Aim of the exercise:
Please copy out the entries below exactly, beginning with the line that contains "First-principles data" and ending with the line that contains "lithium metaniobate [R3c], LiNbO$_3$", and include nothing outside that span.

Data to process Start Marker

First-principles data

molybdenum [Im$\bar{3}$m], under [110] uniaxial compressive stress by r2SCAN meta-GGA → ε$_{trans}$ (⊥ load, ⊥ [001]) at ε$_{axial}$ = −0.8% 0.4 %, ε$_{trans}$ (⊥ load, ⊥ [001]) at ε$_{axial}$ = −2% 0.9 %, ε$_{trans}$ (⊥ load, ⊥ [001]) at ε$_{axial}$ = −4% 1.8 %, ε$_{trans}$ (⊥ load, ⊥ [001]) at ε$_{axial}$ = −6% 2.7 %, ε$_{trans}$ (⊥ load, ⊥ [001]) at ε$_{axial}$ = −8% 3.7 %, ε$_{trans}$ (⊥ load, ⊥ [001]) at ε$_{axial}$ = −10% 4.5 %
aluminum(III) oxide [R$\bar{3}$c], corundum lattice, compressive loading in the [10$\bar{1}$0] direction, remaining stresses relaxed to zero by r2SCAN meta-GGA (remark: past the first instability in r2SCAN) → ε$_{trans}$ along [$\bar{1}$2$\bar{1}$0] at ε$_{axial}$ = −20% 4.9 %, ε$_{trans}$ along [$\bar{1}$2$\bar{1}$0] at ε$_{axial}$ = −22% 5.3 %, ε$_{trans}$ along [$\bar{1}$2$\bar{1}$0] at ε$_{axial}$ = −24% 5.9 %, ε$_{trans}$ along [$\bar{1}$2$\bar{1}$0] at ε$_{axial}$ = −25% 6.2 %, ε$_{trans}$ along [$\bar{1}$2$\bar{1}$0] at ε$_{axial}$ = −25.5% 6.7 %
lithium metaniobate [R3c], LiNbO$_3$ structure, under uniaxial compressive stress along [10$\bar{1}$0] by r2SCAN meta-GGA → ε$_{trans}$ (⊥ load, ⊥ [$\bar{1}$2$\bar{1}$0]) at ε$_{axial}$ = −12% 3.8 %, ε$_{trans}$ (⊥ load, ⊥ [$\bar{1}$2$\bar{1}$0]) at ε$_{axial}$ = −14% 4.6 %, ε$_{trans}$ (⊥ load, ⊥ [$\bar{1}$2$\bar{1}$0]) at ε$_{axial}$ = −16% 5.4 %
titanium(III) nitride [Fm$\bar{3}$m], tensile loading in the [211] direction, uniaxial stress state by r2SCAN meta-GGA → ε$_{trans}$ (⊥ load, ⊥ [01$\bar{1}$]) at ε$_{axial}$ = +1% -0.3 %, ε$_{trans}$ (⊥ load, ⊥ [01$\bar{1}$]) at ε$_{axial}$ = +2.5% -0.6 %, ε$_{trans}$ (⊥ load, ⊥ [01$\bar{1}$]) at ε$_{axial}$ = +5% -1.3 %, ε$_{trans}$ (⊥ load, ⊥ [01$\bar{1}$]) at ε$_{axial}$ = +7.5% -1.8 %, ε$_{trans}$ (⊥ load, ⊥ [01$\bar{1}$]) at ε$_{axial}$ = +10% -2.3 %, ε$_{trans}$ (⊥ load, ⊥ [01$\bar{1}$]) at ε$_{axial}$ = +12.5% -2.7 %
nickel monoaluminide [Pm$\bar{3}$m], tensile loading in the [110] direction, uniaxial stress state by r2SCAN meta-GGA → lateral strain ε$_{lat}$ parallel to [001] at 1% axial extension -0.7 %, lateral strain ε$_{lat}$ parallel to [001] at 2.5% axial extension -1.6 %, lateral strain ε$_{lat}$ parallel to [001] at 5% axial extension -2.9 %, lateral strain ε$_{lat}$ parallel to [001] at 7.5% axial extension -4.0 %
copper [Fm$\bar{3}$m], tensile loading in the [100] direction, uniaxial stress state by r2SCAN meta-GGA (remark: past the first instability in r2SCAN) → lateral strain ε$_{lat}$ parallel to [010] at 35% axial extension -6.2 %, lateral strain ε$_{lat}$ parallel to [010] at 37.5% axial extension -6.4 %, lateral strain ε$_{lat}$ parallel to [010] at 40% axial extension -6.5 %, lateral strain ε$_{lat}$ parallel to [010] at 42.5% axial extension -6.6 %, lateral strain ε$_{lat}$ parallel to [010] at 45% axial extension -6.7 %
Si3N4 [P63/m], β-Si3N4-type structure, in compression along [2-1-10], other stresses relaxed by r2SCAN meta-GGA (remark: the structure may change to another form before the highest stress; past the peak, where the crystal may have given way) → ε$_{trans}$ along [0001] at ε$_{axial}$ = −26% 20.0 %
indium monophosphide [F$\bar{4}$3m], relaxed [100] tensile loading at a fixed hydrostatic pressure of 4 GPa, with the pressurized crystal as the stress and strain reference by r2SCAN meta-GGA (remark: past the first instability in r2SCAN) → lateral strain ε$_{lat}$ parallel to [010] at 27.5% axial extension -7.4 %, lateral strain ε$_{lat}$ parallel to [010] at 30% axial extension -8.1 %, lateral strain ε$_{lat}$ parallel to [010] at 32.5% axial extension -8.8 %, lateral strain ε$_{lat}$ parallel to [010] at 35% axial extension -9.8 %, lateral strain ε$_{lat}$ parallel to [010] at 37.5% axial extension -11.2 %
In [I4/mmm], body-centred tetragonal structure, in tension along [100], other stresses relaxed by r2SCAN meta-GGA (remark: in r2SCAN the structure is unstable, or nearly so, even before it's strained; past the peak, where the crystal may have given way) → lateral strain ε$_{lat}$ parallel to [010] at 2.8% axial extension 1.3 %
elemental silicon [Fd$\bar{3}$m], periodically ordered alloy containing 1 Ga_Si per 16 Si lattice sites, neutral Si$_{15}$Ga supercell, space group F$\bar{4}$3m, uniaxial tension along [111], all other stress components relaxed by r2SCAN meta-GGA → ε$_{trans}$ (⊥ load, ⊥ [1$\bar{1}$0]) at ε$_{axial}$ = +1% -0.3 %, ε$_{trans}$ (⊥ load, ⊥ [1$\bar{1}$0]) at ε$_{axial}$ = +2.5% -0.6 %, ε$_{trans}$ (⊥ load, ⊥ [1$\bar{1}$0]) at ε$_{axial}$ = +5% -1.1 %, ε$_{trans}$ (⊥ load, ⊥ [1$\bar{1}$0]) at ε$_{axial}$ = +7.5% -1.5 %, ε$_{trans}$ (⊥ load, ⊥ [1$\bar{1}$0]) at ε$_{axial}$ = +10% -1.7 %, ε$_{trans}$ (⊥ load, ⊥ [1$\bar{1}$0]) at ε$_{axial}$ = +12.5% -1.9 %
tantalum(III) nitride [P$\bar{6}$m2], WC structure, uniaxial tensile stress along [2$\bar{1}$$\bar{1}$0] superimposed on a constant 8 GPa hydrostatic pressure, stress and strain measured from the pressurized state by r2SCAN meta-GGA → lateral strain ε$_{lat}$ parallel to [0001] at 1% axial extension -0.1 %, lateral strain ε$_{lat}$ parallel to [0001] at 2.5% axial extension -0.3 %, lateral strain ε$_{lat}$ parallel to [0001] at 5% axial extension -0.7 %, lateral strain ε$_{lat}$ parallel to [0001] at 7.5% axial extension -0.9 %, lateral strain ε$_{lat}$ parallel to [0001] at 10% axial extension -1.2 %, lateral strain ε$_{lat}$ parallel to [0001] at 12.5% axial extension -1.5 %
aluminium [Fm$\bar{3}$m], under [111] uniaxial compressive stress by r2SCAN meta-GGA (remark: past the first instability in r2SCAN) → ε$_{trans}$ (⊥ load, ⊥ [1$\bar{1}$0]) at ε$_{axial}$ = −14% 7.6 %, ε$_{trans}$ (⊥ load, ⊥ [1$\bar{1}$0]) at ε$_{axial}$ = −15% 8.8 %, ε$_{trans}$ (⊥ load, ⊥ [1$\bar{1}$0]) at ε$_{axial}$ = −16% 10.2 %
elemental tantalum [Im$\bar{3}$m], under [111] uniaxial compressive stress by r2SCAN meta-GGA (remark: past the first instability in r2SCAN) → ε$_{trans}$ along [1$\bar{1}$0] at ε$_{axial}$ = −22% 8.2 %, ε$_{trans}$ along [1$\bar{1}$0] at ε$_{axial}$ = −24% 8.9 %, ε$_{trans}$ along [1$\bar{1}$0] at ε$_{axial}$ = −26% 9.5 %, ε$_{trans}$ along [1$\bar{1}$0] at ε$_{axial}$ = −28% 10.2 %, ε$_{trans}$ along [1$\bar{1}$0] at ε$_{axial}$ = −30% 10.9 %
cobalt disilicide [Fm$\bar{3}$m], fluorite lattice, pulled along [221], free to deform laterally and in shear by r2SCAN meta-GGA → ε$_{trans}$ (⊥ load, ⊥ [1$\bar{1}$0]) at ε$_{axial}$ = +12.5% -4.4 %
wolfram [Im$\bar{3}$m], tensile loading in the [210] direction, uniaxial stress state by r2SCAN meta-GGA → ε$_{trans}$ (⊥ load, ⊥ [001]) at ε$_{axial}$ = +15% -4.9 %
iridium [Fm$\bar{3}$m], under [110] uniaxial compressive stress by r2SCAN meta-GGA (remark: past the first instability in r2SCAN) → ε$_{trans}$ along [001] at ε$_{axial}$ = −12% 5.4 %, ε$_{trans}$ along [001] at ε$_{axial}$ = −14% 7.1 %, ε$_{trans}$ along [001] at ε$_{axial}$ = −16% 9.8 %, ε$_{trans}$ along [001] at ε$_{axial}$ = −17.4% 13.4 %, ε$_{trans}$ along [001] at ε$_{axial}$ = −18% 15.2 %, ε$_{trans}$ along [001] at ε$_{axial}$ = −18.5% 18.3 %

Data to process End Marker
Data to process Start Marker

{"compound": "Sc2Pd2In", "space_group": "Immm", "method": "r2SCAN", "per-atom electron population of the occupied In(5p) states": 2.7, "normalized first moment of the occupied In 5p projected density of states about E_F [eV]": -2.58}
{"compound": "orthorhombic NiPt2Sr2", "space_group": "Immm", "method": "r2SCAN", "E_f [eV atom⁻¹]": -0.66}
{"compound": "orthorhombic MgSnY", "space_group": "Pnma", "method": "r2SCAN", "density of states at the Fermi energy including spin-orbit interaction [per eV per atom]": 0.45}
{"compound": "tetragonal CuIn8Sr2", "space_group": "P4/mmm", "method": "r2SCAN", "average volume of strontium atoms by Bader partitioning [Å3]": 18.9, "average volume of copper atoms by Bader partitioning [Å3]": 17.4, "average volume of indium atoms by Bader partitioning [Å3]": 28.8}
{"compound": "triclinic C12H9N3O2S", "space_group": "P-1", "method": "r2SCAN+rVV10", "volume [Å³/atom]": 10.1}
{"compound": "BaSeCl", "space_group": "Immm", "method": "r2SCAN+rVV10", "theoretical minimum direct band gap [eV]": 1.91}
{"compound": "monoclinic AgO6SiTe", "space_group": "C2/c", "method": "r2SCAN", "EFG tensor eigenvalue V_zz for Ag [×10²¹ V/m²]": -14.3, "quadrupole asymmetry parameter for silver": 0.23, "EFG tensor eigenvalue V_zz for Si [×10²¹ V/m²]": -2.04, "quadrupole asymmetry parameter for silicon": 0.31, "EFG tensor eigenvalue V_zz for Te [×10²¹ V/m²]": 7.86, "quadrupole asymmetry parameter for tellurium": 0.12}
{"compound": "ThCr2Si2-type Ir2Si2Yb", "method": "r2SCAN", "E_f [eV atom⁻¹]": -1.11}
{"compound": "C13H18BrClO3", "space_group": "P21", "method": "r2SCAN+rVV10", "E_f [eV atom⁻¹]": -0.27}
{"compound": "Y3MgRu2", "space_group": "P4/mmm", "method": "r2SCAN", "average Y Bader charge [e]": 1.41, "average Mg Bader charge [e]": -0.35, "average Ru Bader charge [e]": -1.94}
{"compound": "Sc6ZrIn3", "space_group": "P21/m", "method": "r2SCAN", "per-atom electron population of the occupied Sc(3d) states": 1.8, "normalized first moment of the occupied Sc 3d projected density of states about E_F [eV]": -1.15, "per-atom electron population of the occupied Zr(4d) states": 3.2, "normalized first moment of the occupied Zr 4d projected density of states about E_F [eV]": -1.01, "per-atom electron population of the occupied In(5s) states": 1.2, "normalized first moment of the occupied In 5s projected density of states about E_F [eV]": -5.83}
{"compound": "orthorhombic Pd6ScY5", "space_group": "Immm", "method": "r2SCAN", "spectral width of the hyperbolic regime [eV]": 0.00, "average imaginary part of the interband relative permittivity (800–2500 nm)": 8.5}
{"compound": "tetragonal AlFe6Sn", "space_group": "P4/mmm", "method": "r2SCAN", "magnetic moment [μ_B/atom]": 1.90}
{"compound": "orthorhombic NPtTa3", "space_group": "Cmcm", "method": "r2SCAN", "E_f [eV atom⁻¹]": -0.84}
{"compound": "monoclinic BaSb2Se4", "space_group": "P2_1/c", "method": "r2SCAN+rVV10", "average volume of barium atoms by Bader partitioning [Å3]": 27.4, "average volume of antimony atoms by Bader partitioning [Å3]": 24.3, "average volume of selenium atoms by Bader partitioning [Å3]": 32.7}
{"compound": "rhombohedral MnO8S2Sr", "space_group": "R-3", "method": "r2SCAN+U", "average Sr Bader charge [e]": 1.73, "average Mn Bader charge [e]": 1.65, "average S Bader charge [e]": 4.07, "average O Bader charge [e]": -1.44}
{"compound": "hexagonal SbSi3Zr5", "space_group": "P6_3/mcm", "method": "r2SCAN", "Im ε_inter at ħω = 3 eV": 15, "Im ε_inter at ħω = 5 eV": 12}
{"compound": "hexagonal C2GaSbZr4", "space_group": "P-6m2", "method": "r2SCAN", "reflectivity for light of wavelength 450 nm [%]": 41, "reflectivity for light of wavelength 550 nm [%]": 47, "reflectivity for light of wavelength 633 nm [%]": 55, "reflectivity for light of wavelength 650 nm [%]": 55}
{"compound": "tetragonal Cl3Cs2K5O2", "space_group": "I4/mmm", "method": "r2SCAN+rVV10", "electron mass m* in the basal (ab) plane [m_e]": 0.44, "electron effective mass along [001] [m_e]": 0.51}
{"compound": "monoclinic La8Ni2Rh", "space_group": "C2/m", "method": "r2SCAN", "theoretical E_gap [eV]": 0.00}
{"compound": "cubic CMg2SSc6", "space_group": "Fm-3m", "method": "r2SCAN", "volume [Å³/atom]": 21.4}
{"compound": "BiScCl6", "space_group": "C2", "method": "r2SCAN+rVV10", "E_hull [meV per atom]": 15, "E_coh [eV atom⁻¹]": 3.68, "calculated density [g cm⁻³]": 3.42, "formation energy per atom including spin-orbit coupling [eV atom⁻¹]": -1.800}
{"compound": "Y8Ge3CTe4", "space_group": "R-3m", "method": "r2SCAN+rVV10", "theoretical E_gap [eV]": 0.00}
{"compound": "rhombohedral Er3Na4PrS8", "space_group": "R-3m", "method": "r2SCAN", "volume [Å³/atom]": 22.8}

Data to process End Marker

Written response:
First-principles data

molybdenum [Im$\bar{3}$m], under [110] uniaxial compressive stress by r2SCAN meta-GGA → ε$_{trans}$ (⊥ load, ⊥ [001]) at ε$_{axial}$ = −0.8% 0.4 %, ε$_{trans}$ (⊥ load, ⊥ [001]) at ε$_{axial}$ = −2% 0.9 %, ε$_{trans}$ (⊥ load, ⊥ [001]) at ε$_{axial}$ = −4% 1.8 %, ε$_{trans}$ (⊥ load, ⊥ [001]) at ε$_{axial}$ = −6% 2.7 %, ε$_{trans}$ (⊥ load, ⊥ [001]) at ε$_{axial}$ = −8% 3.7 %, ε$_{trans}$ (⊥ load, ⊥ [001]) at ε$_{axial}$ = −10% 4.5 %
aluminum(III) oxide [R$\bar{3}$c], corundum lattice, compressive loading in the [10$\bar{1}$0] direction, remaining stresses relaxed to zero by r2SCAN meta-GGA (remark: past the first instability in r2SCAN) → ε$_{trans}$ along [$\bar{1}$2$\bar{1}$0] at ε$_{axial}$ = −20% 4.9 %, ε$_{trans}$ along [$\bar{1}$2$\bar{1}$0] at ε$_{axial}$ = −22% 5.3 %, ε$_{trans}$ along [$\bar{1}$2$\bar{1}$0] at ε$_{axial}$ = −24% 5.9 %, ε$_{trans}$ along [$\bar{1}$2$\bar{1}$0] at ε$_{axial}$ = −25% 6.2 %, ε$_{trans}$ along [$\bar{1}$2$\bar{1}$0] at ε$_{axial}$ = −25.5% 6.7 %
lithium metaniobate [R3c], LiNbO$_3$ structure, under uniaxial compressive stress along [10$\bar{1}$0] by r2SCAN meta-GGA → ε$_{trans}$ (⊥ load, ⊥ [$\bar{1}$2$\bar{1}$0]) at ε$_{axial}$ = −12% 3.8 %, ε$_{trans}$ (⊥ load, ⊥ [$\bar{1}$2$\bar{1}$0]) at ε$_{axial}$ = −14% 4.6 %, ε$_{trans}$ (⊥ load, ⊥ [$\bar{1}$2$\bar{1}$0]) at ε$_{axial}$ = −16% 5.4 %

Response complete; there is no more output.